ACTIVITY. Retype the data exactly, leaving nothing out.

[Records from a data source]

• • • •

ML estimates for real and hypothetical materials.

[ML-r2SCAN+rVV10] La10N3Se7 (C2/m): Drude plasma energy ħΩ_p = 2.66 eV
[ML-r²SCAN] Sr6Ir2Zn (Fmmm): Drude plasma energy ħΩ_p = 2.68 eV
[ML-r²SCAN] W3ReC4 (P-6m2): Drude plasma energy ħΩ_p = 4.48 eV
[ML-r2SCAN+rVV10] Sr2GaZn (R3m): Drude plasma energy ħΩ_p = 3.31 eV
[ML-r²SCAN] MgZrScPd9 (P-4m2): Drude plasma energy ħΩ_p = 4.10 eV
[ML-r²SCAN] Sc9Al2Cu3Si5 (P-4m2): Drude plasma energy ħΩ_p = 2.31 eV
[ML-r²SCAN] Y7ScSi16Sn8 (C2/m): Drude plasma energy ħΩ_p = 3.49 eV
[ML-r²SCAN] YHfRhPd (F-43m): Drude plasma energy ħΩ_p = 5.81 eV
[ML-r²SCAN] Y12Ni6BiSbTe2 (P63/mmc): Drude plasma energy ħΩ_p = 1.65 eV
[ML-r²SCAN] ScIn12Fe8Ni10Bi3 (P4/mmm): Drude plasma energy ħΩ_p = 3.17 eV
[ML-r²SCAN] Mn3Sn (P6_3/mmc): Drude plasma energy ħΩ_p = 2.91 eV
[ML-r²SCAN] Pb2RhIn (P6_3/mmc): Drude plasma energy ħΩ_p = 4.63 eV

amorphous Ca35Fe30W18Zr17
functional: ML-DFT-r2SCAN
remark: a learned potential made the glass
energy of formation: 0.32 eV atom⁻¹

Si₀.₅Zr₀.₅O₁.₄₅N₀.₃₆ glass
functional: ML-r2SCAN+rVV10
remark: a learned potential made the glass
energy of formation: -2.86 eV atom⁻¹

Ge₂₅Sb₂₄S₅₁ glass (at.%)
functional: ML-r2SCAN+rVV10
remark: a learned potential made the glass
energy of formation: -0.16 eV atom⁻¹

(Bi₂O₃)₀.₆₇(Al₂O₃)₀.₂₃(Ga₂O₃)₀.₁ glass
functional: ML-r2SCAN+rVV10
remark: a learned potential made the glass
energy of formation: -1.79 eV atom⁻¹

amorphous Sb28Ga21Si10Te41
functional: ML-r2SCAN+rVV10
remark: a learned potential made the glass
energy of formation: -0.08 eV atom⁻¹

Co₇₁Nb₅B₂₄ glass (at.%)
functional: ML-DFT-r2SCAN
remark: a learned potential made the glass
energy of formation: -0.01 eV atom⁻¹

amorphous Sb71Sn21Ge8 oxide
functional: ML-r2SCAN+rVV10
remark: a learned potential made the glass
energy of formation: -1.52 eV atom⁻¹

Hf₅Si₄₉B₄₆ glass (at.%)
functional: ML-DFT-r2SCAN
remark: a learned potential made the glass
energy of formation: 0.19 eV atom⁻¹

• • • •

ANSWER TO THIS EXERCISE.
ML estimates for real and hypothetical materials.

[ML-r2SCAN+rVV10] La10N3Se7 (C2/m): Drude plasma energy ħΩ_p = 2.66 eV
[ML-r²SCAN] Sr6Ir2Zn (Fmmm): Drude plasma energy ħΩ_p = 2.68 eV
[ML-r²SCAN] W3ReC4 (P-6m2): Drude plasma energy ħΩ_p = 4.48 eV
[ML-r2SCAN+rVV10] Sr2GaZn (R3m): Drude plasma energy ħΩ_p = 3.31 eV
[ML-r²SCAN] MgZrScPd9 (P-4m2): Drude plasma energy ħΩ_p = 4.10 eV
[ML-r²SCAN] Sc9Al2Cu3Si5 (P-4m2): Drude plasma energy ħΩ_p = 2.31 eV
[ML-r²SCAN] Y7ScSi16Sn8 (C2/m): Drude plasma energy ħΩ_p = 3.49 eV
[ML-r²SCAN] YHfRhPd (F-43m): Drude plasma energy ħΩ_p = 5.81 eV
[ML-r²SCAN] Y12Ni6BiSbTe2 (P63/mmc): Drude plasma energy ħΩ_p = 1.65 eV
[ML-r²SCAN] ScIn12Fe8Ni10Bi3 (P4/mmm): Drude plasma energy ħΩ_p = 3.17 eV
[ML-r²SCAN] Mn3Sn (P6_3/mmc): Drude plasma energy ħΩ_p = 2.91 eV
[ML-r²SCAN] Pb2RhIn (P6_3/mmc): Drude plasma energy ħΩ_p = 4.63 eV

amorphous Ca35Fe30W18Zr17
functional: ML-DFT-r2SCAN
remark: a learned potential made the glass
energy of formation: 0.32 eV atom⁻¹

Si₀.₅Zr₀.₅O₁.₄₅N₀.₃₆ glass
functional: ML-r2SCAN+rVV10
remark: a learned potential made the glass
energy of formation: -2.86 eV atom⁻¹

Ge₂₅Sb₂₄S₅₁ glass (at.%)
functional: ML-r2SCAN+rVV10
remark: a learned potential made the glass
energy of formation: -0.16 eV atom⁻¹

(Bi₂O₃)₀.₆₇(Al₂O₃)₀.₂₃(Ga₂O₃)₀.₁ glass
functional: ML-r2SCAN+rVV10
remark: a learned potential made the glass
energy of formation: -1.79 eV atom⁻¹

amorphous Sb28Ga21Si10Te41
functional: ML-r2SCAN+rVV10
remark: a learned potential made the glass
energy of formation: -0.08 eV atom⁻¹

Co₇₁Nb₅B₂₄ glass (at.%)
functional: ML-DFT-r2SCAN
remark: a learned potential made the glass
energy of formation: -0.01 eV atom⁻¹

amorphous Sb71Sn21Ge8 oxide
functional: ML-r2SCAN+rVV10
remark: a learned potential made the glass
energy of formation: -1.52 eV atom⁻¹

Hf₅Si₄₉B₄₆ glass (at.%)
functional: ML-DFT-r2SCAN
remark: a learned potential made the glass
energy of formation: 0.19 eV atom⁻¹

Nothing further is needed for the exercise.